> Task goal
The answer must be every line of the data that holds the word "structures".

Saved data entries
#####

Relaxed structures from a DFT study of interstitial C at the Lomer edge dislocation in Si (Fd-3m)

They can include metastable forms and reference structures, such as a clean host or a free molecule. Learned potentials proposed many of the starting structures, and made any amorphous part.

The defect in the dipole's cell (CSi560, charge -2), relaxed in r2SCAN:
561
Lattice="19.118 -19.3038 -1.9265 19.1181 19.3038 1.9234 0 0 15.3992" pbc="T T T"
Si 19.197 -17.244 -0.002
Si 21.215 -15.861 -0.004
Si 17.384 -15.838 -0.002
Si 15.901 -11.668 -0.003
Si 19.634 -11.728 -0.003
Si 23.474 -11.726 -0.004
Si 12.123 -11.561 0.001
Si 25.454 -10.362 -0.005
Si 14.048 -10.292 -0.001
Si 17.792 -10.301 -0.003
Si 21.559 -10.333 -0.004
Si 8.282 -6.471 -0.001
Si 12.125 -6.471 -0.002
Si 15.844 -6.298 -0.003
Si 19.569 -6.153 0.008
Si 23.407 -6.151 -0.002
Si 31.295 -6.062 -0.019
Si 27.356 -6.039 -0.005
Si 10.203 -5.237 -0.002
Si 6.498 -5.022 -0.001
Si 13.909 -5.018 -0.002
Si 17.598 -4.8 -0.003
Si 21.433 -4.744 0.018
Si 25.295 -4.726 0.004
Si 33.342 -4.742 -0.006
Si 29.346 -4.618 -0.029
Si 9.013 -1.242 -0.002
Si 11.396 -1.239 -0.002
Si 5.416 -0.763 -0.001
Si 14.988 -0.76 -0.004
Si 1.543 -0.705 -0.001
Si 18.848 -0.697 -0.003
Si 22.707 -0.663 -0.011
Si 35.905 -0.663 -0.003
Si 26.66 -0.564 0.025
Si 31.961 -0.543 -0.004
Si 24.5 0.772 0.145
Si 27.183 -2.022 1.842
Si 18.852 -18.59 1.923
Si 17.578 -14.48 1.922
Si 21.395 -14.49 1.922
Si 19.532 -13.099 1.921
Si 23.398 -13.13 1.92
Si 15.826 -12.984 1.922
Si 10.195 -9.017 1.925
Si 14.059 -9.004 1.924
Si 17.803 -8.961 1.923
Si 21.567 -8.94 1.922
Si 25.457 -8.926 1.92
Si 29.318 -8.931 1.919
Si 8.266 -7.747 1.925
Si 12.129 -7.748 1.924
Si 15.904 -7.612 1.924
Si 23.487 -7.553 1.923
Si 19.652 -7.535 1.924
Si 27.39 -7.486 1.918
Si 10.207 -3.989 1.923
Si 6.592 -3.72 1.924
Si 13.822 -3.713 1.922
Si 17.414 -3.442 1.92
Si 25.18 -3.317 1.929
Si 33.477 -3.346 1.921
Si 29.38 -3.188 1.886
Si 8.515 -2.477 1.923
Si 11.895 -2.473 1.924
Si 4.993 -2.097 1.924
Si 15.423 -2.09 1.922
Si 19.218 -2.025 1.928
Si 35.577 -2.02 1.922
Si 31.584 -1.906 1.915
Si 7.942 1.898 1.923
Si 12.437 1.901 1.922
Si 3.939 2.026 1.923
Si 16.414 2.043 1.916
Si 20.213 2.132 1.888
Si 34.513 2.102 1.923
Si 27.589 2.416 1.943
Si 30.993 2.481 1.922
Si 10.193 3.114 1.921
Si 6.045 3.345 1.923
Si 14.325 3.353 1.922
Si 18.229 3.484 1.901
Si 22.058 3.489 1.945
Si 32.917 3.729 1.919
Si 29.268 3.959 1.936
Si 8.257 7.487 1.922
Si 12.124 7.486 1.921
Si 16.023 7.581 1.919
Si 19.853 7.587 1.914
Si 23.607 7.621 1.927
Si 27.373 7.74 1.922
Si 10.195 8.927 1.92
Si 14.052 8.937 1.919
Si 17.937 8.975 1.918
Si 21.717 8.986 1.923
Si 25.451 9.008 1.924
Si 29.307 9.006 1.921
Si 23.687 12.995 1.923
Si 16.115 13.14 1.922
Si 19.981 13.111 1.923
Si 18.117 14.5 1.923
Si 21.934 14.489 1.923
Si 21.268 -3.348 1.953
Si 23.102 -1.883 1.975
Si 25.633 3.626 2
Si 23.965 2.043 2.187
Si 19.194 -17.243 3.848
Si 21.213 -15.862 3.847
Si 17.381 -15.838 3.846
Si 15.901 -11.669 3.847
Si 19.634 -11.729 3.846
Si 23.475 -11.727 3.845
Si 12.122 -11.561 3.847
Si 25.455 -10.363 3.845
Si 14.048 -10.293 3.847
Si 17.793 -10.303 3.846
Si 21.56 -10.335 3.845
Si 12.128 -6.469 3.849
Si 15.85 -6.293 3.848
Si 19.57 -6.158 3.846
Si 23.422 -6.146 3.845
Si 31.3 -6.061 3.845
Si 27.372 -6.043 3.841
Si 10.206 -5.236 3.849
Si 6.499 -5.022 3.85
Si 13.913 -5.016 3.848
Si 17.607 -4.795 3.847
Si 21.438 -4.757 3.846
Si 25.327 -4.732 3.846
Si 33.349 -4.743 3.848
Si 29.355 -4.61 3.846
Si 9.01 -1.244 3.848
Si 11.392 -1.239 3.849
Si 5.416 -0.763 3.849
Si 14.974 -0.758 3.847
Si 1.545 -0.705 3.85
Si 18.783 -0.697 3.844
Si 35.908 -0.665 3.847
Si 31.964 -0.559 3.849
Si 22.597 -0.318 3.777
Si 7.551 0.546 3.849
Si 12.839 0.557 3.848
Si 3.608 0.671 3.849
Si 16.756 0.7 3.845
Si 20.469 0.845 3.835
Si 34.094 0.762 3.847
Si 28.149 1.168 3.846
Si 10.189 4.577 3.847
Si 6.171 4.745 3.847
Si 14.199 4.75 3.847
Si 18.07 4.832 3.844
Si 21.852 4.873 3.839
Si 33.015 5.029 3.846
Si 29.294 5.224 3.849
Si 8.232 6.041 3.847
Si 12.147 6.046 3.847
Si 16.084 6.187 3.847
Si 19.921 6.241 3.844
Si 23.661 6.304 3.85
Si 31.218 6.461 3.848
Si 21.724 10.322 3.849
Si 25.459 10.293 3.849
Si 14.061 10.367 3.845
Si 17.951 10.356 3.849
Si 16.036 11.74 3.848
Si 19.88 11.744 3.849
Si 23.616 11.682 3.848
Si 12.143 11.809 3.842
Si 22.125 15.846 3.849
Si 18.3 15.87 3.849
Si 20.315 17.254 3.848
Si 8.284 -6.471 3.85
Si 27.05 -0.86 3.851
C 23.891 1.117 3.875
Si 30.527 1.246 3.85
Si 25.6 5.022 3.854
Si 27.381 6.472 3.85
Si 25.014 -0.15 4.69
Si 23.861 2.128 5.558
Si 21.367 -3.293 5.702
Si 23.265 -1.796 5.667
Si 25.611 3.626 5.709
Si 18.851 -18.589 5.773
Si 17.576 -14.48 5.771
Si 21.395 -14.489 5.771
Si 19.531 -13.099 5.77
Si 23.398 -13.129 5.771
Si 15.824 -12.984 5.772
Si 10.197 -9.016 5.776
Si 14.058 -9.005 5.771
Si 17.803 -8.961 5.77
Si 21.568 -8.939 5.767
Si 25.458 -8.926 5.77
Si 29.317 -8.929 5.773
Si 8.266 -7.749 5.774
Si 12.13 -7.747 5.774
Si 15.904 -7.613 5.77
Si 23.488 -7.553 5.766
Si 19.653 -7.536 5.764
Si 27.39 -7.483 5.772
Si 10.214 -3.989 5.774
Si 6.596 -3.721 5.775
Si 13.834 -3.711 5.773
Si 17.447 -3.431 5.768
Si 25.266 -3.36 5.783
Si 33.492 -3.349 5.777
Si 29.432 -3.218 5.82
Si 8.52 -2.478 5.774
Si 11.904 -2.472 5.773
Si 4.997 -2.098 5.775
Si 15.441 -2.09 5.771
Si 27.282 -2.054 5.848
Si 19.266 -2.016 5.752
Si 35.585 -2.021 5.774
Si 31.604 -1.913 5.783
Si 7.941 1.899 5.773
Si 12.434 1.902 5.773
Si 3.938 2.026 5.774
Si 16.405 2.043 5.774
Si 20.202 2.122 5.794
Si 34.507 2.103 5.771
Si 27.565 2.404 5.752
Si 30.982 2.486 5.775
Si 10.191 3.114 5.774
Si 6.044 3.346 5.772
Si 14.32 3.354 5.773
Si 18.22 3.481 5.783
Si 21.983 3.557 5.777
Si 32.908 3.73 5.773
Si 29.247 3.954 5.759
Si 8.258 7.487 5.773
Si 12.125 7.486 5.774
Si 16.023 7.582 5.775
Si 19.855 7.584 5.781
Si 23.604 7.621 5.772
Si 27.372 7.739 5.778
Si 10.196 8.928 5.774
Si 14.052 8.939 5.774
Si 17.939 8.973 5.778
Si 21.716 8.986 5.774
Si 25.451 9.007 5.774
Si 29.306 9.006 5.776
Si 23.688 12.995 5.774
Si 16.119 13.138 5.775
Si 19.983 13.11 5.775
Si 18.12 14.5 5.774
Si 21.936 14.489 5.774
Si 24.516 0.783 7.514
Si 21.47 -4.724 7.641
Si 26.669 -0.578 7.65
Si 19.198 -17.243 7.698
Si 21.216 -15.861 7.697
Si 17.387 -15.836 7.697
Si 15.899 -11.669 7.697
Si 19.634 -11.728 7.694
Si 23.474 -11.725 7.695
Si 12.117 -11.567 7.691
Si 25.455 -10.361 7.696
Si 14.043 -10.297 7.693
Si 17.791 -10.303 7.694
Si 21.56 -10.333 7.693
Si 8.285 -6.474 7.7
Si 12.128 -6.473 7.701
Si 15.853 -6.295 7.693
Si 23.423 -6.153 7.691
Si 19.593 -6.134 7.666
Si 27.378 -6.056 7.709
Si 31.308 -6.071 7.719
Si 10.207 -5.238 7.698
Si 6.5 -5.024 7.7
Si 13.914 -5.019 7.697
Si 17.611 -4.797 7.687
Si 25.329 -4.751 7.704
Si 33.35 -4.743 7.705
Si 29.367 -4.634 7.737
Si 9.016 -1.24 7.697
Si 11.4 -1.238 7.698
Si 5.417 -0.762 7.7
Si 14.995 -0.759 7.694
Si 1.544 -0.704 7.7
Si 18.865 -0.692 7.684
Si 35.905 -0.662 7.698
Si 22.717 -0.636 7.677
Si 31.962 -0.543 7.701
Si 7.553 0.547 7.698
Si 12.854 0.555 7.696
Si 3.608 0.671 7.699
Si 16.791 0.692 7.692
Si 20.657 0.749 7.687
Si 34.094 0.769 7.698
Si 28.106 1.222 7.699
Si 30.491 1.238 7.692
Si 10.19 4.578 7.699
Si 6.171 4.745 7.698
Si 14.203 4.749 7.7
Si 18.072 4.834 7.71
Si 21.876 4.851 7.727
Si 25.557 4.948 7.657
Si 33.011 5.029 7.698
Si 29.284 5.213 7.682
Si 8.233 6.042 7.699
Si 12.15 6.044 7.7
Si 16.085 6.19 7.705
Si 19.936 6.224 7.712
Si 23.664 6.298 7.692
Si 27.344 6.42 7.675
Si 31.209 6.456 7.689
Si 21.725 10.321 7.7
Si 25.459 10.291 7.699
Si 14.061 10.366 7.702
Si 17.951 10.357 7.705
Si 16.037 11.74 7.703
Si 19.881 11.744 7.701
Si 23.616 11.681 7.699
Si 12.143 11.81 7.704
Si 22.129 15.845 7.699
Si 18.307 15.869 7.7
Si 20.32 17.253 7.698
Si 18.85 -18.588 9.623
Si 17.581 -14.477 9.622
Si 21.397 -14.489 9.621
Si 19.534 -13.096 9.62
Si 23.4 -13.129 9.62
Si 15.827 -12.984 9.622
Si 10.185 -9.039 9.623
Si 14.055 -9.01 9.62
Si 17.809 -8.952 9.609
Si 21.564 -8.938 9.616
Si 25.455 -8.927 9.622
Si 29.318 -8.933 9.629
Si 8.267 -7.753 9.624
Si 12.12 -7.762 9.621
Si 15.902 -7.615 9.617
Si 23.485 -7.555 9.616
Si 19.659 -7.519 9.597
Si 27.392 -7.493 9.631
Si 10.206 -3.99 9.623
Si 6.593 -3.718 9.623
Si 13.823 -3.714 9.621
Si 17.414 -3.444 9.614
Si 21.245 -3.407 9.601
Si 25.174 -3.34 9.618
Si 33.465 -3.337 9.624
Si 29.317 -3.117 9.623
Si 8.517 -2.475 9.622
Si 11.896 -2.475 9.623
Si 4.993 -2.097 9.624
Si 15.424 -2.093 9.618
Si 19.225 -2.037 9.607
Si 23.088 -1.995 9.595
Si 35.572 -2.017 9.623
Si 27.059 -1.889 9.612
Si 31.567 -1.895 9.625
Si 7.945 1.899 9.623
Si 12.45 1.9 9.622
Si 3.941 2.026 9.624
Si 16.442 2.035 9.62
Si 20.29 2.075 9.618
Si 24.069 2.08 9.56
Si 34.517 2.105 9.622
Si 27.598 2.464 9.617
Si 30.989 2.475 9.619
Si 10.199 3.114 9.623
Si 6.048 3.346 9.623
Si 14.343 3.349 9.623
Si 18.28 3.451 9.622
Si 22.105 3.472 9.63
Si 25.666 3.698 9.617
Si 32.914 3.723 9.621
Si 29.289 3.979 9.617
Si 8.257 7.487 9.624
Si 12.126 7.487 9.625
Si 16.024 7.582 9.63
Si 19.862 7.578 9.637
Si 23.611 7.612 9.621
Si 27.359 7.709 9.606
Si 10.196 8.928 9.626
Si 14.053 8.939 9.63
Si 17.943 8.969 9.632
Si 21.722 8.98 9.623
Si 25.453 9.001 9.622
Si 29.293 8.987 9.613
Si 23.69 12.993 9.625
Si 16.121 13.139 9.629
Si 19.985 13.11 9.627
Si 18.122 14.499 9.626
Si 21.937 14.488 9.625
Si 19.199 -17.243 11.547
Si 21.217 -15.861 11.546
Si 17.389 -15.835 11.547
Si 15.906 -11.661 11.544
Si 19.634 -11.726 11.545
Si 23.473 -11.725 11.545
Si 25.453 -10.362 11.546
Si 14.046 -10.295 11.548
Si 17.799 -10.291 11.541
Si 21.558 -10.331 11.543
Si 8.281 -6.474 11.548
Si 12.122 -6.476 11.542
Si 15.841 -6.3 11.543
Si 19.554 -6.173 11.539
Si 23.405 -6.158 11.543
Si 27.354 -6.037 11.547
Si 31.276 -6.038 11.549
Si 10.202 -5.238 11.547
Si 6.498 -5.022 11.547
Si 13.906 -5.022 11.543
Si 17.596 -4.802 11.541
Si 21.415 -4.779 11.533
Si 25.298 -4.734 11.545
Si 33.336 -4.736 11.548
Si 29.316 -4.573 11.549
Si 9.014 -1.241 11.547
Si 11.398 -1.239 11.547
Si 5.416 -0.762 11.549
Si 14.993 -0.76 11.544
Si 1.543 -0.704 11.549
Si 18.857 -0.703 11.539
Si 22.724 -0.666 11.531
Si 35.903 -0.661 11.547
Si 26.645 -0.549 11.548
Si 31.956 -0.541 11.548
Si 7.553 0.547 11.548
Si 12.854 0.553 11.546
Si 3.607 0.672 11.549
Si 16.793 0.684 11.543
Si 20.659 0.728 11.538
Si 34.093 0.77 11.547
Si 28.106 1.238 11.546
Si 30.491 1.244 11.547
Si 10.194 4.577 11.547
Si 6.173 4.745 11.547
Si 14.213 4.747 11.547
Si 18.1 4.815 11.547
Si 25.592 5.003 11.547
Si 33.015 5.027 11.546
Si 29.301 5.227 11.545
Si 8.235 6.041 11.548
Si 12.156 6.041 11.548
Si 16.104 6.175 11.548
Si 27.374 6.455 11.549
Si 31.222 6.466 11.545
Si 25.462 10.284 11.549
Si 23.62 11.676 11.549
Si 22.124 15.847 11.549
Si 18.296 15.873 11.549
Si 20.314 17.254 11.548
Si 12.12 -11.566 11.552
Si 24.514 0.781 11.553
Si 21.915 4.816 11.559
Si 19.966 6.202 11.557
Si 23.672 6.304 11.551
Si 21.73 10.314 11.551
Si 14.062 10.367 11.556
Si 17.953 10.357 11.554
Si 16.038 11.739 11.554
Si 19.885 11.74 11.551
Si 12.145 11.803 11.564
Si 18.85 -18.589 13.472
Si 17.579 -14.478 13.472
Si 21.396 -14.489 13.471
Si 19.532 -13.097 13.471
Si 23.398 -13.129 13.47
Si 15.828 -12.98 13.469
Si 10.197 -9.016 13.472
Si 14.057 -9.006 13.472
Si 17.804 -8.958 13.474
Si 21.562 -8.941 13.47
Si 25.452 -8.925 13.47
Si 29.312 -8.927 13.469
Si 8.266 -7.748 13.474
Si 12.129 -7.748 13.471
Si 15.902 -7.613 13.471
Si 23.479 -7.554 13.471
Si 19.653 -7.529 13.476
Si 27.382 -7.482 13.47
Si 10.204 -3.99 13.472
Si 6.591 -3.72 13.473
Si 13.818 -3.718 13.47
Si 17.406 -3.447 13.468
Si 21.23 -3.414 13.466
Si 25.161 -3.339 13.471
Si 33.463 -3.338 13.472
Si 29.31 -3.114 13.474
Si 8.515 -2.476 13.472
Si 11.893 -2.475 13.472
Si 4.992 -2.097 13.473
Si 15.417 -2.094 13.469
Si 19.215 -2.039 13.47
Si 23.071 -2.005 13.461
Si 35.57 -2.017 13.471
Si 27.049 -1.892 13.479
Si 31.565 -1.895 13.472
Si 7.945 1.898 13.472
Si 12.45 1.9 13.471
Si 3.941 2.027 13.473
Si 16.441 2.034 13.468
Si 20.294 2.066 13.468
Si 24.095 2.087 13.541
Si 34.519 2.105 13.471
Si 27.609 2.469 13.475
Si 30.994 2.476 13.473
Si 10.199 3.114 13.471
Si 6.048 3.346 13.472
Si 14.343 3.35 13.472
Si 18.283 3.447 13.469
Si 22.112 3.461 13.49
Si 25.684 3.711 13.485
Si 32.917 3.724 13.472
Si 29.298 3.984 13.475
Si 8.257 7.486 13.473
Si 12.128 7.483 13.474
Si 16.027 7.579 13.467
Si 19.868 7.572 13.476
Si 23.614 7.61 13.482
Si 27.362 7.709 13.492
Si 10.198 8.922 13.476
Si 14.057 8.932 13.471
Si 17.948 8.965 13.475
Si 21.725 8.978 13.478
Si 25.456 9 13.477
Si 29.296 8.988 13.481
Si 23.687 12.995 13.471
Si 16.11 13.145 13.474
Si 19.98 13.112 13.473
Si 18.115 14.501 13.473
Si 21.934 14.489 13.473
Si 7.552 0.546 15.397
Si 12.85 0.554 15.397
Si 3.607 0.671 15.398
Si 16.784 0.69 15.395
Si 20.642 0.742 15.402
Si 34.095 0.769 15.396
Si 28.11 1.229 15.397
Si 30.495 1.242 15.399
Si 10.191 4.577 15.396
Si 6.171 4.745 15.397
Si 14.206 4.748 15.395
Si 18.076 4.835 15.379
Si 21.9 4.822 15.407
Si 33.017 5.032 15.394
Si 29.293 5.216 15.411
Si 8.233 6.04 15.396
Si 12.152 6.041 15.396
Si 16.089 6.188 15.389
Si 19.953 6.207 15.399
Si 23.67 6.293 15.411
Si 27.352 6.422 15.424
Si 31.215 6.46 15.403
Si 21.726 10.322 15.398
Si 25.459 10.292 15.398
Si 14.06 10.366 15.391
Si 17.948 10.36 15.394
Si 16.033 11.742 15.395
Si 19.88 11.744 15.398
Si 23.616 11.682 15.397
Si 12.141 11.807 15.388
Si 22.123 15.846 15.398
Si 18.295 15.872 15.398
Si 20.313 17.254 15.397
Si 25.567 4.95 15.45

#####

> Exercise solution
Relaxed structures from a DFT study of interstitial C at the Lomer edge dislocation in Si (Fd-3m)
They can include metastable forms and reference structures, such as a clean host or a free molecule. Learned potentials proposed many of the starting structures, and made any amorphous part.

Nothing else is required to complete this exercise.